WHAT THE TASK ASKS.
Starting with the line containing "CaPdAs2O6 (space group" and going on through the line containing "NaAlTe2 (space group", return the lines of the data below exactly, and only those.

[[ INPUT DATA, beginning ]]

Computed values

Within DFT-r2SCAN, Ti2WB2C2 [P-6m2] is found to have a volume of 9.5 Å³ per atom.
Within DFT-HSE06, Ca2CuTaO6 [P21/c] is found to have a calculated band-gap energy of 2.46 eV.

[[ INPUT DATA, end ]]
[[ INPUT DATA, beginning ]]

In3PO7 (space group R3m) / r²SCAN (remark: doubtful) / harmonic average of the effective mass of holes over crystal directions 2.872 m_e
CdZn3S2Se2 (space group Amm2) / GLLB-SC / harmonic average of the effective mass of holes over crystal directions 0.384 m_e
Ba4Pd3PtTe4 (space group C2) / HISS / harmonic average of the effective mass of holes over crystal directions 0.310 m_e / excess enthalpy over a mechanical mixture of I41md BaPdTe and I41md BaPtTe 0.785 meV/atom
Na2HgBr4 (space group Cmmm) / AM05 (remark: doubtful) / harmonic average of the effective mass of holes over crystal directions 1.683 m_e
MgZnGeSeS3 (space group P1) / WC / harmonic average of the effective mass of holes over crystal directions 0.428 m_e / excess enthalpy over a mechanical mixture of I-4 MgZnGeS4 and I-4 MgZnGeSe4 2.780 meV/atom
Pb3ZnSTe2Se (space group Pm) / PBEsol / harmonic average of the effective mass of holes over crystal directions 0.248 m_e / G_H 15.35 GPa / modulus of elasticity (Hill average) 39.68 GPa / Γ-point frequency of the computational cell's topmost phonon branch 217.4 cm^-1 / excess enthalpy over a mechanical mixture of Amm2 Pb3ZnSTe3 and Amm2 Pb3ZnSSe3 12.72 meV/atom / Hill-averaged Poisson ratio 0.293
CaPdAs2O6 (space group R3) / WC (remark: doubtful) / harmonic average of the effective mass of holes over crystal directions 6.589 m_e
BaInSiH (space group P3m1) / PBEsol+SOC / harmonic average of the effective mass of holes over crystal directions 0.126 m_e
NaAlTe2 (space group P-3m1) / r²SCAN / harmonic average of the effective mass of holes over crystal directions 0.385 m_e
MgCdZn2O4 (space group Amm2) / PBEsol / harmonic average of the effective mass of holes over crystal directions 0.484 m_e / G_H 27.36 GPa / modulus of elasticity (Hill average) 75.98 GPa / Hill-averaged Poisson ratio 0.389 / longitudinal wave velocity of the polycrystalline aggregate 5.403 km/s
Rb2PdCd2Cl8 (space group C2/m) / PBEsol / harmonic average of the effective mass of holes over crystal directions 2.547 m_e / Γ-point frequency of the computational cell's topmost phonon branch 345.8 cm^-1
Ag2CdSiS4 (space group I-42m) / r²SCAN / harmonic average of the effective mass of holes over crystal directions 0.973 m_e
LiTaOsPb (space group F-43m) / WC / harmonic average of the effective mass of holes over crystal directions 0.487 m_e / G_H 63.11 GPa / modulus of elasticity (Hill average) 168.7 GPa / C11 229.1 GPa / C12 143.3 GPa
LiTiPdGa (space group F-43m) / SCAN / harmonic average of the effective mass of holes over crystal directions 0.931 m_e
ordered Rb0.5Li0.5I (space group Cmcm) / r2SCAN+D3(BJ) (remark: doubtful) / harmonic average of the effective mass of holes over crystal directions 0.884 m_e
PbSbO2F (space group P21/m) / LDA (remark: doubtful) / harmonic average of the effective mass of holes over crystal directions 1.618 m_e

[[ INPUT DATA, end ]]
[[ INPUT DATA, beginning ]]

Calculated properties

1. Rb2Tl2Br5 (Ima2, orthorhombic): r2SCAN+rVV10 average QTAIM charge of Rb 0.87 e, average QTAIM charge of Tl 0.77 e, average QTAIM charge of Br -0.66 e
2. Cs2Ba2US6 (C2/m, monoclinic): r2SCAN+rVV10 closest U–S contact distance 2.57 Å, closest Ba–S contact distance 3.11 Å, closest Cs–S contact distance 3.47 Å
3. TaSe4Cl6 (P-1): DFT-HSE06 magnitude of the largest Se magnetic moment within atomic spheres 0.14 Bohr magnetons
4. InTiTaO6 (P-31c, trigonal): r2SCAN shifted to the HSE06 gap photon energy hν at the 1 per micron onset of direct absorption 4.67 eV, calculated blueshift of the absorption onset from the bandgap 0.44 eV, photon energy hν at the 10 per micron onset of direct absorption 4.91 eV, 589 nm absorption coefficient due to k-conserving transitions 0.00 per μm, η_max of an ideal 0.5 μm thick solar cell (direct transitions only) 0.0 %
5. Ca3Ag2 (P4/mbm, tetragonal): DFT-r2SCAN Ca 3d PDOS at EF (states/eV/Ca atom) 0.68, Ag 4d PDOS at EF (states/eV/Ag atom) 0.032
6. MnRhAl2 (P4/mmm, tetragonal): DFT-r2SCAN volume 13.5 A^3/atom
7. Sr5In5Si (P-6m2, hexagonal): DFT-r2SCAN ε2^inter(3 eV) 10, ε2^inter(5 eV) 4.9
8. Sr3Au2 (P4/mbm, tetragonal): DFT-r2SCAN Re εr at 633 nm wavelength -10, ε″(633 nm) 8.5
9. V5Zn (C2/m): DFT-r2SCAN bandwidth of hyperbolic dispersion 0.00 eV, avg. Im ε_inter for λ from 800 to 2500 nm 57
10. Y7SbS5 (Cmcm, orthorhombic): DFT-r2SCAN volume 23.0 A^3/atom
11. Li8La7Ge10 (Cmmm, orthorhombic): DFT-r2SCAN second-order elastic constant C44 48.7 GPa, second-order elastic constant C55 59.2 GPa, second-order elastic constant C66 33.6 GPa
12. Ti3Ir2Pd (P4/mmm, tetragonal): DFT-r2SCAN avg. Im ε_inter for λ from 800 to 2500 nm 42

[[ INPUT DATA, end ]]

RESPONSE FOR THIS EXERCISE.
CaPdAs2O6 (space group R3) / WC (remark: doubtful) / harmonic average of the effective mass of holes over crystal directions 6.589 m_e
BaInSiH (space group P3m1) / PBEsol+SOC / harmonic average of the effective mass of holes over crystal directions 0.126 m_e
NaAlTe2 (space group P-3m1) / r²SCAN / harmonic average of the effective mass of holes over crystal directions 0.385 m_e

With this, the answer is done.